> [EXERCISE DETAILS]:
From the first line to the last, retype the data below exactly.

> [DATA EXCERPT]:

DFT results

Calculations on tetragonal AuHfPd2 (space group P4/mmm) with MACE-MPA-0 (machine-learned potential) (remark: without LO-TO splitting) yield a highest optical phonon frequency at Γ of 168 cm-1.
Calculations on monoclinic Gd3O12Sc4Y (space group Pm) with PBEsol yield an average volume per atom of 12.2 Å^3/atom.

> [SOLUTION TO THIS TASK]:
DFT results

Calculations on tetragonal AuHfPd2 (space group P4/mmm) with MACE-MPA-0 (machine-learned potential) (remark: without LO-TO splitting) yield a highest optical phonon frequency at Γ of 168 cm-1.
Calculations on monoclinic Gd3O12Sc4Y (space group Pm) with PBEsol yield an average volume per atom of 12.2 Å^3/atom.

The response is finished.